Directions for this task:
When you reach the line containing "C 7.694 7.997 17.007" in the entries below, begin reproducing lines exactly, and stop once the line containing "Si 9.239 3.558 17.624" is done.

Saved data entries

= Beginning of Section =

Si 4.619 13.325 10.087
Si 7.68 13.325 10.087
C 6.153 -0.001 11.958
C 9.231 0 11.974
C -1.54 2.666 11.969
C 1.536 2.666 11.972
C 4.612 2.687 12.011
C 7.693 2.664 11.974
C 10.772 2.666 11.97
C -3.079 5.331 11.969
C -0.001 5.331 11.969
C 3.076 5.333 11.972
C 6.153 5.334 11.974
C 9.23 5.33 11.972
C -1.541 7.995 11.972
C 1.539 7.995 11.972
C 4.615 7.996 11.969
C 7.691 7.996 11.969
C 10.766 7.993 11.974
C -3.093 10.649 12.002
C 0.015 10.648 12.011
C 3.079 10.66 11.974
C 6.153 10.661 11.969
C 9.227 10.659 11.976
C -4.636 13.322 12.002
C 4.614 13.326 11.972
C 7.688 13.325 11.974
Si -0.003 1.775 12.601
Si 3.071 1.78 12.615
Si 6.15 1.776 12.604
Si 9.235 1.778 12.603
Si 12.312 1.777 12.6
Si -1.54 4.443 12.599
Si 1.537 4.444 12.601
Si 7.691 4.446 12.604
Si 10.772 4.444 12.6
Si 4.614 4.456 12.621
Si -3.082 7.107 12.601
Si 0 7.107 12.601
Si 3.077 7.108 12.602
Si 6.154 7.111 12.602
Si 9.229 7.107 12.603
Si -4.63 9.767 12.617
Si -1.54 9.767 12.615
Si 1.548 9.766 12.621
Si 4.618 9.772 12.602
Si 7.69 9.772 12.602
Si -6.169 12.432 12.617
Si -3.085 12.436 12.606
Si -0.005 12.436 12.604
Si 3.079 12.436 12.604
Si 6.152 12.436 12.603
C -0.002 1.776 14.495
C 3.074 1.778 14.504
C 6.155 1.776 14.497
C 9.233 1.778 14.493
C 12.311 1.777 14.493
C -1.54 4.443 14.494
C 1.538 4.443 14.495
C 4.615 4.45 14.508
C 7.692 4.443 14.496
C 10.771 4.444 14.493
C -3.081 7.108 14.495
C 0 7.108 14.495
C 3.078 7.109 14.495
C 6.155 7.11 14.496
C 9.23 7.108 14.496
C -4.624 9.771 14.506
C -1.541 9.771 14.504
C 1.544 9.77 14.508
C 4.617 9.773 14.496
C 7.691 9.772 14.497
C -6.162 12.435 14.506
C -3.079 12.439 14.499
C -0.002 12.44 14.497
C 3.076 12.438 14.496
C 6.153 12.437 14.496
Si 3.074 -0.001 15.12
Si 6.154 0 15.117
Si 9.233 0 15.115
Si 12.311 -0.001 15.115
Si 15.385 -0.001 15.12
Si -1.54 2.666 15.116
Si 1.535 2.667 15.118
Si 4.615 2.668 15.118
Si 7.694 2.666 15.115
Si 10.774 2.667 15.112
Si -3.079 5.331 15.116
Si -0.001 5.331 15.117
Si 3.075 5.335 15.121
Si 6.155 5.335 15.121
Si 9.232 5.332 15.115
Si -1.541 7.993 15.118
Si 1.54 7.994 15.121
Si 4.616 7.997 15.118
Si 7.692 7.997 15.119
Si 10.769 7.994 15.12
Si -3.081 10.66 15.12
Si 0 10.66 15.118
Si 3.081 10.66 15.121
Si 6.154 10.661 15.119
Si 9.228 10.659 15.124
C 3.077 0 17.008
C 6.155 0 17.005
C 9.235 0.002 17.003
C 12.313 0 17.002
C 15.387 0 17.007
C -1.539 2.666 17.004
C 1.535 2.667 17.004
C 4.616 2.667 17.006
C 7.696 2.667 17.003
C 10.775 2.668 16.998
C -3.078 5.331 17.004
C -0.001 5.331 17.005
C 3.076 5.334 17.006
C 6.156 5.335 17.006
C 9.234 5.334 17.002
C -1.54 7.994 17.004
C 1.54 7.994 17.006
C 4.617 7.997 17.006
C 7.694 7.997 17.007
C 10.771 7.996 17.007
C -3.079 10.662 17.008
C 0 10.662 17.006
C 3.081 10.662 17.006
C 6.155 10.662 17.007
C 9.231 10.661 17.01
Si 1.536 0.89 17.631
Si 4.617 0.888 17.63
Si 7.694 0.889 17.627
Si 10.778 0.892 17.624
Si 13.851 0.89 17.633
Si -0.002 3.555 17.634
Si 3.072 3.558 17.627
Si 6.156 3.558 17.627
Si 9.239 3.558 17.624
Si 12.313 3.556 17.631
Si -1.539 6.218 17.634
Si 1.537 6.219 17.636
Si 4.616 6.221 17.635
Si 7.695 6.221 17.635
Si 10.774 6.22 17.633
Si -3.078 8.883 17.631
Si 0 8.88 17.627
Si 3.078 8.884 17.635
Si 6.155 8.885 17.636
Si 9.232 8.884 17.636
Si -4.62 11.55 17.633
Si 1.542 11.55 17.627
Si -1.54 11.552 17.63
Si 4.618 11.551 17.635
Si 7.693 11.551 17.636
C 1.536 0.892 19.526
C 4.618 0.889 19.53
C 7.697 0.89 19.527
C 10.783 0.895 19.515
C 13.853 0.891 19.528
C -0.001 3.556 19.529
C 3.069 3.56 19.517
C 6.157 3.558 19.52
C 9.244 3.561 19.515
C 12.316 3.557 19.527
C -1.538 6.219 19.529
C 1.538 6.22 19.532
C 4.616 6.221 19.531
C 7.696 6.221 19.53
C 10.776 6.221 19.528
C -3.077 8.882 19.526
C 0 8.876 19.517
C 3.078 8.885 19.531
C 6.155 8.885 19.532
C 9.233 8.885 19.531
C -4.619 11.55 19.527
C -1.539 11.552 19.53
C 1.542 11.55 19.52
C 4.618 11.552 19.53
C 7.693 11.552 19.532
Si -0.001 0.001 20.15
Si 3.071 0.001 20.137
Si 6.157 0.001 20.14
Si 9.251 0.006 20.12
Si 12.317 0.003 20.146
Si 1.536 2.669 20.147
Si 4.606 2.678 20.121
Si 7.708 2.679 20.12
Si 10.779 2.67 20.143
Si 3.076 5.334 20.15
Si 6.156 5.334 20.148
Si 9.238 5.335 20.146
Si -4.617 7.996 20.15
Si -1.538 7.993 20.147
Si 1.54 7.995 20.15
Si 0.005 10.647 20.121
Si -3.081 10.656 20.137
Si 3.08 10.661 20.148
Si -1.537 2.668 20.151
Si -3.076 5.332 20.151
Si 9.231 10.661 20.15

= End of Section =
= Beginning of Section =

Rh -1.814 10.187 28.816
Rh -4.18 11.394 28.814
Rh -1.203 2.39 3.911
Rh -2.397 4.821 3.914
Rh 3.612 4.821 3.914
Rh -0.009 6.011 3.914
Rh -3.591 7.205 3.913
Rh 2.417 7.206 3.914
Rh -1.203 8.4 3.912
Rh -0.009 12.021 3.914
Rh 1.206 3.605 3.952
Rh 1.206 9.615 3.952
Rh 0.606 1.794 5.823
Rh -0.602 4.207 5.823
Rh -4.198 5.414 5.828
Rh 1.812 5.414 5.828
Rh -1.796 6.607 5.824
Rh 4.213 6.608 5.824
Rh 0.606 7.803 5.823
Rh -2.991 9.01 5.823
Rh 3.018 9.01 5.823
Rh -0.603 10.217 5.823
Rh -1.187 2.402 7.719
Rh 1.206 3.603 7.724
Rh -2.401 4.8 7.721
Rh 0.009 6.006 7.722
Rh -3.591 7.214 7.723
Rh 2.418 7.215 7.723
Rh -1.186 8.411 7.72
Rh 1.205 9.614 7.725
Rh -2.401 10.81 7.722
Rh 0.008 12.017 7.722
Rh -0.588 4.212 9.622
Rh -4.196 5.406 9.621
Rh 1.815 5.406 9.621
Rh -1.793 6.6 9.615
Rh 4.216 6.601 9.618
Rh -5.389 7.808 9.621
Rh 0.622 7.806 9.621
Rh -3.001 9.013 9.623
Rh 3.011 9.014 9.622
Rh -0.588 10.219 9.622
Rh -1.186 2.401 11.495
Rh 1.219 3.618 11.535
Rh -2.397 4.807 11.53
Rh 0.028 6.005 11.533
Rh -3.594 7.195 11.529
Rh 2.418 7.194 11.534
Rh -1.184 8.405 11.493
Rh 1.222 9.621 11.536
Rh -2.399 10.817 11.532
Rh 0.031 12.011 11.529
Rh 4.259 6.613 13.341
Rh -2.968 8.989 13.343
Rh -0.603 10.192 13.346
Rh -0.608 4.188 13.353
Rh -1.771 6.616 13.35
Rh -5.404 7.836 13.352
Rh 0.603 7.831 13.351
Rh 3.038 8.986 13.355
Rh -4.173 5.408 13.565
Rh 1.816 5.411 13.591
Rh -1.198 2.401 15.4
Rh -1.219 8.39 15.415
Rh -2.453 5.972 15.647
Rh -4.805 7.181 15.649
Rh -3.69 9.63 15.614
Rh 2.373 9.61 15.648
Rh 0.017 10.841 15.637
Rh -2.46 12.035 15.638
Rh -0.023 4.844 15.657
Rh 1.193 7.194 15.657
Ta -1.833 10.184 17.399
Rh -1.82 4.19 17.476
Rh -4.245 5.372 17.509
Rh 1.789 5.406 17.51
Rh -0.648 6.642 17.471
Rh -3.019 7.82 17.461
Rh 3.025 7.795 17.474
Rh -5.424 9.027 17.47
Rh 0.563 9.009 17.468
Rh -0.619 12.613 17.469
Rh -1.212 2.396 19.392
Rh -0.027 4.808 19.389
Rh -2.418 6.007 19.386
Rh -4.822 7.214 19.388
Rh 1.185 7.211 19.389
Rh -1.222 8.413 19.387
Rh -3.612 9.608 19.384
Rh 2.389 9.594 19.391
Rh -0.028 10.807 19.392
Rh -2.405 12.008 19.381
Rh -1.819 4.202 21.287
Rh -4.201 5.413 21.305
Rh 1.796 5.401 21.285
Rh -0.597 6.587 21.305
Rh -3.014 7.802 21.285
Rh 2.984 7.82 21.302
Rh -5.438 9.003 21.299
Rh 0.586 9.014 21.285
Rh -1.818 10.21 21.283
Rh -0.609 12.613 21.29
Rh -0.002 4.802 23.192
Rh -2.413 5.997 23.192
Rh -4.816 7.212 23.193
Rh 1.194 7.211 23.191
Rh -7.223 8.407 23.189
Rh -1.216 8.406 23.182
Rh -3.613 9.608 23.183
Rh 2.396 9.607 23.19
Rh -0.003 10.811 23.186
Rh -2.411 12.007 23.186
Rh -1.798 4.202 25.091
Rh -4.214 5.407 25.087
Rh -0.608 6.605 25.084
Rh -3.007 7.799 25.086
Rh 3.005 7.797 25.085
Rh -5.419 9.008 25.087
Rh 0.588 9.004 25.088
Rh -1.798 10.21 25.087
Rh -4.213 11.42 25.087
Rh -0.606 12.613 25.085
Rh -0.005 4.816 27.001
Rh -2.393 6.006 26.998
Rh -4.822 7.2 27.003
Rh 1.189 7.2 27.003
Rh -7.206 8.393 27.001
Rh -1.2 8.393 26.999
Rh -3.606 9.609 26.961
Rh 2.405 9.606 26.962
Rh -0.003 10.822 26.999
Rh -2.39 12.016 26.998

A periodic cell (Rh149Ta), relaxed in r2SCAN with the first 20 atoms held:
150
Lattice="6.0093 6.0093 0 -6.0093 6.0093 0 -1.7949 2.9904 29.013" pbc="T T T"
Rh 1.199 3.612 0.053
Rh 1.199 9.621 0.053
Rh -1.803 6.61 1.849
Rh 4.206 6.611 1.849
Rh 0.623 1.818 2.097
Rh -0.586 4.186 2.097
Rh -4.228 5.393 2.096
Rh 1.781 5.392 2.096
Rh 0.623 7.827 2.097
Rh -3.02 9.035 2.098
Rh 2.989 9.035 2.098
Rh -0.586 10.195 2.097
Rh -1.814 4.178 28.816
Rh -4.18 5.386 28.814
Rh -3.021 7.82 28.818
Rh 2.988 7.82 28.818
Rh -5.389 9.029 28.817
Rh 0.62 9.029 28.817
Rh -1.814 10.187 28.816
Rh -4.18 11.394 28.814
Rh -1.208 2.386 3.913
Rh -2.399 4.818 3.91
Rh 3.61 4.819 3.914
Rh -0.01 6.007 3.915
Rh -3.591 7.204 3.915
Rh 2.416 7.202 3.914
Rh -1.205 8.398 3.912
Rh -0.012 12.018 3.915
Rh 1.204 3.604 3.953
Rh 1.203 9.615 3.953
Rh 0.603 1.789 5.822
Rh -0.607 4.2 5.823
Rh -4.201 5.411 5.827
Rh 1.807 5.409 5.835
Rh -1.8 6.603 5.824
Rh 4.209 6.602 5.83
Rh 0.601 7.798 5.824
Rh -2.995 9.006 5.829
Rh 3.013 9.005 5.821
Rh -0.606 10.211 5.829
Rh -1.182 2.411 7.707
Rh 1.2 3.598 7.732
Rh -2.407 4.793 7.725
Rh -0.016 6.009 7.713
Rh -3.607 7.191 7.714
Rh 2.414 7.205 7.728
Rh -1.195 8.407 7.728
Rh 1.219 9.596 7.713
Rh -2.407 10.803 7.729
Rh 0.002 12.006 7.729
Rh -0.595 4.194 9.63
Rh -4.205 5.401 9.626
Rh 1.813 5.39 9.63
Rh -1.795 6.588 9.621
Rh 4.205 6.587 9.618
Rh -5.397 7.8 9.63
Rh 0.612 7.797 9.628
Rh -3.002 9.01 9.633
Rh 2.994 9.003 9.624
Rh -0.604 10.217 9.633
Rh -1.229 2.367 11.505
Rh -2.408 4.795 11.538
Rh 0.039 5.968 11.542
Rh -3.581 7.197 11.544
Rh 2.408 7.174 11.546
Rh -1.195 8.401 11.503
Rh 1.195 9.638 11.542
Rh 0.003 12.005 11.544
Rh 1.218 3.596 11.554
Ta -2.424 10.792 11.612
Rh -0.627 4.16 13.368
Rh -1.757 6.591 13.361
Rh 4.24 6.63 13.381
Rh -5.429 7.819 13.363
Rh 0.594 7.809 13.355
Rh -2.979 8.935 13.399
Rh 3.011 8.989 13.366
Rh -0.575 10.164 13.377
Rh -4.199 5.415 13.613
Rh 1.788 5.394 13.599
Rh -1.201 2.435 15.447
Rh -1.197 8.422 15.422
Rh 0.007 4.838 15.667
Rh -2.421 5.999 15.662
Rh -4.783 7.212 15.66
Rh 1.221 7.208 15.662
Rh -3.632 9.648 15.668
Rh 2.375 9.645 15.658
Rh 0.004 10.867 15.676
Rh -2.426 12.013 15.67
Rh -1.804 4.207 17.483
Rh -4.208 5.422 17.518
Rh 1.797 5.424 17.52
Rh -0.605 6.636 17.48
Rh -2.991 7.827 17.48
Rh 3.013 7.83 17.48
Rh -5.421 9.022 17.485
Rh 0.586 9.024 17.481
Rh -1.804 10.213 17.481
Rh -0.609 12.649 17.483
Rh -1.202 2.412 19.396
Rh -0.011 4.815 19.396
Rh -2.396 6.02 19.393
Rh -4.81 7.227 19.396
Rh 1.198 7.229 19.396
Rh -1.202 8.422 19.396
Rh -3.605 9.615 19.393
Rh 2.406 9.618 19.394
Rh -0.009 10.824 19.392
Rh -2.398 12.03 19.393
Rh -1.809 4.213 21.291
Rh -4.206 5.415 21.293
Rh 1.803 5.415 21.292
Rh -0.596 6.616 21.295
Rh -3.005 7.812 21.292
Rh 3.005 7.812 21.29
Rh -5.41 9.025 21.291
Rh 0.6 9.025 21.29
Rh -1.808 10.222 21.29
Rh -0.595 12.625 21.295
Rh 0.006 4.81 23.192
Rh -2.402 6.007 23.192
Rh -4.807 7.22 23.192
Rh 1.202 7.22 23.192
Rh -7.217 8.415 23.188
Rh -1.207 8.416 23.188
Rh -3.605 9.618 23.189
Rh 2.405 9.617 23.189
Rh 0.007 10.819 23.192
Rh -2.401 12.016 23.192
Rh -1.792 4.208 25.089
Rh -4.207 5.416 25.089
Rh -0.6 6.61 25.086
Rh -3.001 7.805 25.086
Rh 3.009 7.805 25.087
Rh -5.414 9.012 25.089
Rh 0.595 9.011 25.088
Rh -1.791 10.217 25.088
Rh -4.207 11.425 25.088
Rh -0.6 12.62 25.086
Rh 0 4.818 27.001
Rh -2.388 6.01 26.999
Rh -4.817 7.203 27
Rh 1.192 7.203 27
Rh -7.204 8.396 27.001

= End of Section =

Answer area:
C 7.694 7.997 17.007
C 10.771 7.996 17.007
C -3.079 10.662 17.008
C 0 10.662 17.006
C 3.081 10.662 17.006
C 6.155 10.662 17.007
C 9.231 10.661 17.01
Si 1.536 0.89 17.631
Si 4.617 0.888 17.63
Si 7.694 0.889 17.627
Si 10.778 0.892 17.624
Si 13.851 0.89 17.633
Si -0.002 3.555 17.634
Si 3.072 3.558 17.627
Si 6.156 3.558 17.627
Si 9.239 3.558 17.624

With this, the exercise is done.